* _YOUR ASSIGNMENT_
The response must consist of the lines below from the one with "Hf 9.445 6.419 20.482" through the one with "O 5.284 7.137 22.075", exactly as they appear and with both ends kept.

* _SOURCE RECORDS_
——————————

O 10.749 5.7 18.915
O 1.601 7.442 19.003
Hf 10.066 0.443 19.168
Hf 6.406 10.886 19.266
Hf 2.659 0.344 19.479
O 10.137 8.395 19.531
O 6.885 2.01 19.769
O 3.799 6.443 19.802
Hf 1.749 5.595 20.046
O 4.616 0.868 20.053
O 3.196 9.375 20.137
O 8.392 10.73 20.078
O 8.848 4.459 20.23
O 0.695 10.799 20.229
O 0.74 3.844 20.317
O 9.789 2.055 20.442
O 4.23 3.422 20.454
Hf 9.445 6.419 20.482
Hf 0.891 8.75 20.584
O 6.143 9.704 20.965
O 2.338 1.605 21.129
Hf 7.636 3.158 21.26
Hf 4.667 5.281 21.306
O 0.392 6.747 21.304
O 8.07 7.647 21.327
Hf 0.499 2.212 21.55
O 6.633 4.87 21.808
Hf 8.121 9.585 21.819
O 2.61 5.51 21.852
Hf 4.358 8.994 21.92
Hf 4.209 1.976 22.035
O 10.298 9.392 21.958
O 5.284 7.137 22.075
O 2.268 8.388 22.178
O 6.222 2.106 22.492
O 9.112 5.646 22.451
O 4.191 10.925 22.527
O 8.694 2.774 22.944
O 4.257 3.948 22.946
Hf 7.239 6.631 22.944
O 0.452 3.434 23.112
O 0.438 0.888 23.231
Hf 1.62 6.732 23.169
O 7.229 8.653 23.493
O 8.695 10.715 23.486
Hf 10.681 10.107 23.777
Hf 9.645 4.354 23.893
O 3.174 1.694 24.02
O 0.321 8.161 24.012
O 4.292 8.898 24.035
Hf 7.105 2.163 24.406
O 3.117 6.339 24.446
O 5.815 5.91 24.457
O 0.305 5.748 24.551
Hf 3.924 10.842 24.577
O 6.074 0.271 24.667
Hf 1.27 2.167 24.66
O 8.504 6.504 24.715
Hf 4.148 4.448 24.851
O 1.927 10.255 24.949
O 8.026 3.887 25.072
Hf 7.505 9.932 25.154
O 5.429 2.961 25.41
Hf 10.183 7.314 25.445
Hf 4.67 7.426 25.37
O 10.673 3.467 25.523
O 2.329 3.793 25.502
O 9.612 9.389 25.527
Zn 7.216 5.453 25.82
O 8.209 1.246 25.876
O 6.33 8.345 25.954

Relaxed point defects in WC (P-6m2)

Each is one defect in a periodic cell, named by the atoms that it adds and removes. Nearby atoms may have rearranged, and its site needn't be the most stable one. Unless it was free, the lattice is the bulk crystal's, which may come from another functional.

Nb in place of one W atom (C32NbW31), relaxed in r2SCAN:
64
Lattice="-7.2811 2.5223 -5.6716 1.4562 7.5668 -5.6716 7.2811 -2.5223 -5.6716" pbc="T T T"
C 2.933 6.715 -15.571
C 1.456 4.208 -12.761
C 0 6.726 -12.759
C 2.914 6.726 -12.759
W 1.458 2.529 -11.343
W 0 5.047 -11.343
W 2.911 5.045 -11.343
W 5.818 5.043 -11.343
W -1.454 7.566 -11.343
C 0 1.705 -9.899
C 2.911 1.68 -9.925
C -1.457 4.208 -9.925
C 1.456 4.208 -9.926
C 4.365 4.201 -9.925
C 7.261 4.192 -9.9
C -2.909 6.723 -9.925
C 0 6.726 -9.927
C 2.914 6.726 -9.927
W 0.001 0 -8.506
W 2.915 -0.003 -8.506
W -1.455 2.525 -8.506
W 1.455 2.526 -8.506
W 4.367 2.521 -8.507
W 7.277 2.523 -8.507
W -2.914 5.044 -8.507
W -0.004 5.045 -8.508
W 2.916 5.044 -8.508
W 5.824 5.04 -8.507
W -4.365 7.567 -8.506
W -1.458 7.563 -8.508
C 4.369 -0.841 -7.088
C -2.908 1.679 -7.089
C 0.001 1.683 -7.088
C 2.913 1.682 -7.088
C 5.824 1.686 -7.09
C -4.371 4.203 -7.089
C -1.46 4.202 -7.09
C 1.456 4.205 -7.088
C 4.372 4.201 -7.09
C -2.916 6.724 -7.09
C -0.02 6.715 -7.114
C 2.933 6.715 -7.115
W 0.001 0 -5.672
W 2.912 0 -5.672
W 5.822 0.006 -5.672
W -4.362 2.521 -5.672
W -1.457 2.521 -5.672
W 1.456 2.522 -5.672
W 4.369 2.522 -5.672
W -2.915 5.043 -5.672
W -0.004 5.039 -5.672
W 2.917 5.039 -5.672
C 4.369 -0.841 -4.255
C -2.908 1.679 -4.254
C 0.001 1.683 -4.255
C 2.913 1.682 -4.255
C -1.46 4.202 -4.253
C 1.456 4.205 -4.255
W 0.001 0 -2.837
W 2.915 -0.003 -2.837
W -1.455 2.525 -2.837
W 1.455 2.526 -2.837
C 0 1.705 -1.444
Nb 0 0 0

——————————

* _ANSWER BOX_
Hf 9.445 6.419 20.482
Hf 0.891 8.75 20.584
O 6.143 9.704 20.965
O 2.338 1.605 21.129
Hf 7.636 3.158 21.26
Hf 4.667 5.281 21.306
O 0.392 6.747 21.304
O 8.07 7.647 21.327
Hf 0.499 2.212 21.55
O 6.633 4.87 21.808
Hf 8.121 9.585 21.819
O 2.61 5.51 21.852
Hf 4.358 8.994 21.92
Hf 4.209 1.976 22.035
O 10.298 9.392 21.958
O 5.284 7.137 22.075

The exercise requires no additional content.